• _WHAT THIS TASK INVOLVES_
The lines below starting at the line containing "Te 9.636 -5.519 2.16" and ending at the line containing "As 2.624 0.858 10.793" are to be repeated exactly, with both ends kept and nothing else added.

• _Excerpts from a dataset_
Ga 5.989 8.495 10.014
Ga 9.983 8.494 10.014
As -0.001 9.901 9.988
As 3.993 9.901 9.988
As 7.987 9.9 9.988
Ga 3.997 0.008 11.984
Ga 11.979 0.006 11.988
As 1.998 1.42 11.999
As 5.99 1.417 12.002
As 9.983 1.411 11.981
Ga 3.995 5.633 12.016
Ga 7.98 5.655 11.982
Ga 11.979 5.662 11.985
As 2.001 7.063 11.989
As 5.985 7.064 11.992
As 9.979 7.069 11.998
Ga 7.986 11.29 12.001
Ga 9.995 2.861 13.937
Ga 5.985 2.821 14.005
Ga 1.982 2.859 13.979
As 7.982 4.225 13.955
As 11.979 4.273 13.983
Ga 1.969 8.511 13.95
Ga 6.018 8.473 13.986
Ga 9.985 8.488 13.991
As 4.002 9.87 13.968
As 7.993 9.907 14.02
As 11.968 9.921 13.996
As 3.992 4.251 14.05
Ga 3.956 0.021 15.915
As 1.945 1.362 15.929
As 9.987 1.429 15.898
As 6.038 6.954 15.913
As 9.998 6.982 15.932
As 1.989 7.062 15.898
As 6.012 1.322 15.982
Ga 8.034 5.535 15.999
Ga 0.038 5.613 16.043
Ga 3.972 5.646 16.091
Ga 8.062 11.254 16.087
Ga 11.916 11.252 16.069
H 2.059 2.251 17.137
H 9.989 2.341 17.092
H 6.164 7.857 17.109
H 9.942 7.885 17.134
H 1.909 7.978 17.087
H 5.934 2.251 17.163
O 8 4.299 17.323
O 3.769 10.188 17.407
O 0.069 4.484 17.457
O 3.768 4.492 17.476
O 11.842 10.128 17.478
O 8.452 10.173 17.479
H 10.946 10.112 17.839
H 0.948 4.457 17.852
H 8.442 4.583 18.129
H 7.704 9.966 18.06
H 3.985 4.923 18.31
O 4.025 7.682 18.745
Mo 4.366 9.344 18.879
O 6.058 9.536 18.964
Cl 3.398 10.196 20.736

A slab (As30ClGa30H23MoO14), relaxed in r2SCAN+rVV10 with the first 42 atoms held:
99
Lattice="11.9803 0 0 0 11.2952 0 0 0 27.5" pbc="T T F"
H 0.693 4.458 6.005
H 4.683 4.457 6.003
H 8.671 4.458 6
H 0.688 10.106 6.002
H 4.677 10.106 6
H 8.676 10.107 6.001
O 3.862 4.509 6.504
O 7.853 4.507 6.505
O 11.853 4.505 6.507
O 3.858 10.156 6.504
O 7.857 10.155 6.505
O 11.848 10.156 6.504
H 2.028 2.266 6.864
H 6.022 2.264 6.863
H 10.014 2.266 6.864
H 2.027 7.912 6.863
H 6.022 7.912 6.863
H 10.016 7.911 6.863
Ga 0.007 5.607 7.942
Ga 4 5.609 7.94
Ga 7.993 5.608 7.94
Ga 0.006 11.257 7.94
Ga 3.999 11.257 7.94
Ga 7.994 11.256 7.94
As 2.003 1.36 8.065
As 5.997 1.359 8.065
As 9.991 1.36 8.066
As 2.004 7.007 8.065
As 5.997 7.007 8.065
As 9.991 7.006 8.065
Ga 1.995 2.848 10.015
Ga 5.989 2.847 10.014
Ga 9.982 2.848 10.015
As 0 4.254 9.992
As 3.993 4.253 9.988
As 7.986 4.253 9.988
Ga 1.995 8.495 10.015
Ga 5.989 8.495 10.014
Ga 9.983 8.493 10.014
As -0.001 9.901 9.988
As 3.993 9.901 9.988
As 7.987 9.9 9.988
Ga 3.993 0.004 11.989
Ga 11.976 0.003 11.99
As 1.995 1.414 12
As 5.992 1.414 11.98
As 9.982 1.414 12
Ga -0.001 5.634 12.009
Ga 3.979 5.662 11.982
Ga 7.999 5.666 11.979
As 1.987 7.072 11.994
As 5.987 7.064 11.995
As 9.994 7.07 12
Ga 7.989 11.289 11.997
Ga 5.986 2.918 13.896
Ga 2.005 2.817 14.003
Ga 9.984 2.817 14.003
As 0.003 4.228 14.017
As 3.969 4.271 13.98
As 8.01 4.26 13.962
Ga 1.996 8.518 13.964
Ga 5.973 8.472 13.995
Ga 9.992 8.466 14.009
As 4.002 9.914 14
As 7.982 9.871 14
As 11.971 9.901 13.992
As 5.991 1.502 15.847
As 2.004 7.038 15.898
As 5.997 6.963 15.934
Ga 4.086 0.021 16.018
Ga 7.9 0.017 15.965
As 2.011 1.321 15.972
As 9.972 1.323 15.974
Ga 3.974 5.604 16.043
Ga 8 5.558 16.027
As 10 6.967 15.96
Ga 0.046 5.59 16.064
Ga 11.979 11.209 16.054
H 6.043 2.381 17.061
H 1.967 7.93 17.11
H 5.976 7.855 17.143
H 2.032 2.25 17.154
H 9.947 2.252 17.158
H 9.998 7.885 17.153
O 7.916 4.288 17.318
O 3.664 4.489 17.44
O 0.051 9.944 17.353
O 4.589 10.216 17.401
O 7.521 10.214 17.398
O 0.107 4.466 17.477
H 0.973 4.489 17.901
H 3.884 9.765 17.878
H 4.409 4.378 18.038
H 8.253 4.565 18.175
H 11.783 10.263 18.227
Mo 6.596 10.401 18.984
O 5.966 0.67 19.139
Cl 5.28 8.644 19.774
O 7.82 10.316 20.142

==

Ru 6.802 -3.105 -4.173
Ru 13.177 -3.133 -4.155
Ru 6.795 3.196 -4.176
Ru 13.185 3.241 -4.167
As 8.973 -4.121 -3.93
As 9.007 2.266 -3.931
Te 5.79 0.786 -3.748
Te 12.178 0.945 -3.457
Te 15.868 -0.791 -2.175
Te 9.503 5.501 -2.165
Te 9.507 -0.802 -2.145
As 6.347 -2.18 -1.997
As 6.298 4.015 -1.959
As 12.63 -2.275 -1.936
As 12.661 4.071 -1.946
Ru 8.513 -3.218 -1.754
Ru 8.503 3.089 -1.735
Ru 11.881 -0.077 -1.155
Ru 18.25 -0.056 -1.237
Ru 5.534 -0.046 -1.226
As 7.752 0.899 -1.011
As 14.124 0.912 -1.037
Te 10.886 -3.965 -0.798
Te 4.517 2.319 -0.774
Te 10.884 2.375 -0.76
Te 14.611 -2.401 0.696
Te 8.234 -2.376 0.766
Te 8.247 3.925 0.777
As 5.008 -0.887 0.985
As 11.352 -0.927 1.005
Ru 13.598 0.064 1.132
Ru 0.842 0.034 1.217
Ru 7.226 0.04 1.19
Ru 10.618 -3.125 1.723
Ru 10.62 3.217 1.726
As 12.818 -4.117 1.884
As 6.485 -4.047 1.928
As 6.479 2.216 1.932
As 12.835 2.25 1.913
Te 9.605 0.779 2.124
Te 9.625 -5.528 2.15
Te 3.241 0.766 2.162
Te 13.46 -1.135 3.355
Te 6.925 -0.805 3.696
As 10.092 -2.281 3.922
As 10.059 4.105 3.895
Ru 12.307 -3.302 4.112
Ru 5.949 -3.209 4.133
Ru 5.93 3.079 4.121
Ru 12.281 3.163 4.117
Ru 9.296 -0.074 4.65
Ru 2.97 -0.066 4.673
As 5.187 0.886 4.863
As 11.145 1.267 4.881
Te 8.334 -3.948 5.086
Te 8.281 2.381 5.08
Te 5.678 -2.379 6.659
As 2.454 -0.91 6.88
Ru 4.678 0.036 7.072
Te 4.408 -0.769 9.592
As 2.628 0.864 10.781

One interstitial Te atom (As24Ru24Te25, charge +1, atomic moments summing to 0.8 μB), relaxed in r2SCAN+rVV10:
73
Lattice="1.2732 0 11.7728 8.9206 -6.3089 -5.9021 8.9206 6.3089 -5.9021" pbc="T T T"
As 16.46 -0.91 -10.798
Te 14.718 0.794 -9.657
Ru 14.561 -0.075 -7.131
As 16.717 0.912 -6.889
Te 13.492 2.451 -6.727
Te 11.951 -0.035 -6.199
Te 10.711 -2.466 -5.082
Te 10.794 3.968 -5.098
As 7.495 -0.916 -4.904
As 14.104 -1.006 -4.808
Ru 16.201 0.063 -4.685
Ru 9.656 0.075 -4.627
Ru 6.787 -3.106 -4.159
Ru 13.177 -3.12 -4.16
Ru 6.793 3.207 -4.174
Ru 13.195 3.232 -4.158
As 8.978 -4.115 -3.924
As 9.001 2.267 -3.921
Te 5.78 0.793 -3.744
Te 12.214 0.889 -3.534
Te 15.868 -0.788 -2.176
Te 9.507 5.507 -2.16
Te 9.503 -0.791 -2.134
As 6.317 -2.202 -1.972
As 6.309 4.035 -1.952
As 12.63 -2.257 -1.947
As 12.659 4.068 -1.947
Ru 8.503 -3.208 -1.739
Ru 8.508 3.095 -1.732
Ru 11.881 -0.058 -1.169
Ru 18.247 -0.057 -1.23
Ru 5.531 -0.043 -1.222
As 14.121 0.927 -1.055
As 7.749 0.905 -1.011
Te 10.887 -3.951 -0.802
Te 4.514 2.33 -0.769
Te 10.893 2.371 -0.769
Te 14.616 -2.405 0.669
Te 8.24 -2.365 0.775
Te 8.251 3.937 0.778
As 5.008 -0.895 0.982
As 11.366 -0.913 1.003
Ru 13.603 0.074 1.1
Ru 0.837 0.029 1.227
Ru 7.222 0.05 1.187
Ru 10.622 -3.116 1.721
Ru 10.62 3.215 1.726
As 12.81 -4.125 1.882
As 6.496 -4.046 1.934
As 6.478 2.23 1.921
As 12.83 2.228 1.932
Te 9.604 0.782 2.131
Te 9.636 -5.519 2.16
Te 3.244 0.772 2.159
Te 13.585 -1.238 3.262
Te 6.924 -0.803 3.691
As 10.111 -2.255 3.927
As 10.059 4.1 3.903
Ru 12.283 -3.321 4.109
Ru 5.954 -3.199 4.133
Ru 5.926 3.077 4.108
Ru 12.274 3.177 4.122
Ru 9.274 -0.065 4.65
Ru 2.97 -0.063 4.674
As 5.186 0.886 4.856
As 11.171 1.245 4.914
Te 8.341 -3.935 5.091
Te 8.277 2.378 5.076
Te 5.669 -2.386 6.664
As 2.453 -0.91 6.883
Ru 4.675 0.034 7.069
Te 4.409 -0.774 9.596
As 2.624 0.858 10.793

• _TASK OUTPUT_
Te 9.636 -5.519 2.16
Te 3.244 0.772 2.159
Te 13.585 -1.238 3.262
Te 6.924 -0.803 3.691
As 10.111 -2.255 3.927
As 10.059 4.1 3.903
Ru 12.283 -3.321 4.109
Ru 5.954 -3.199 4.133
Ru 5.926 3.077 4.108
Ru 12.274 3.177 4.122
Ru 9.274 -0.065 4.65
Ru 2.97 -0.063 4.674
As 5.186 0.886 4.856
As 11.171 1.245 4.914
Te 8.341 -3.935 5.091
Te 8.277 2.378 5.076
Te 5.669 -2.386 6.664
As 2.453 -0.91 6.883
Ru 4.675 0.034 7.069
Te 4.409 -0.774 9.596
As 2.624 0.858 10.793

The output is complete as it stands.